▸ AIM OF THE EXERCISE
Identify and pull out each line of the entries in which "atom" occurs.

Stored records:

Cd5ZnS5Se (Cm)
functional: HSE06@PBE
computed band gap: 1.93 eV

SnLiNO (Pmmn)
functional: PET-OMAD-S (machine-learned potential)
Hill shear modulus: 69.74 GPa
Young's modulus (Voigt–Reuss–Hill average): 171.2 GPa
νH: 0.228
longitudinal acoustic velocity (polycrystalline average): 5.711 km/s
S-wave velocity of the polycrystalline material: 3.391 km/s
ΘD (elastic): 508.1 K

Al₄Mo₃ (I4/mmm), lattice parameters set to Fe₃Al₄ values
functional: PBEsol
bulk modulus K: 340 GPa

GaInCu₂S₄ (I4̄2m)
functional: HSE06
computed band gap: 1.47 eV

Bi₂Zn (P3̄m1), sheared by +1.8% between the [11̄00] and [0001] axes
functional: OFR2
computed band gap: 0.00 eV

Sr₂Ta₂O₇ (strontium pyrotantalate) (C2/m)
functional: SevenNet-0 (machine-learned potential)
lowest optical phonon frequency at Γ (imaginary shown as negative): 74.56 cm^-1

MnCo2B4 (Immm)
functional: HSE06
total magnetic moment per atom: 0.50 μ_B/atom

ordered ZnGa₀.₅Al₀.₅ (C2/m), under biaxial strain of +1.2% in the (001) plane
functional: PBEsol
computed band gap: 0.00 eV

MnBeS₂ (I4̄2d)
functional: HSE06+BSE
Eb (lowest direct exciton): 0.472 eV
energy of the first bright exciton: 3.481 eV
strong-absorption onset (α = 10 μm⁻¹): 3.368 eV
R(589 nm): 17.83 %
n(589 nm): 2.462

MoIr7 (P-6m2), on the lattice of MoCo7
functional: PET-OMat-S (machine-learned potential)
Hill shear modulus: 441.9 GPa
Young's modulus (Voigt–Reuss–Hill average): 1168 GPa
elastic constant C11: 1744 GPa
elastic constant C12: 811.9 GPa
elastic constant C13: 693.6 GPa
elastic constant C33: 1929 GPa

BaSi4O9 (P-6c2)
functional: TM
ΔEf: -2.97 eV/atom

C₆H₁₂S₂ (P1̄), P = 1.5 GPa
functional: evGW0@r²SCAN
computed band gap: 5.01 eV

▸ TASK ANSWER
total magnetic moment per atom: 0.50 μ_B/atom
ΔEf: -2.97 eV/atom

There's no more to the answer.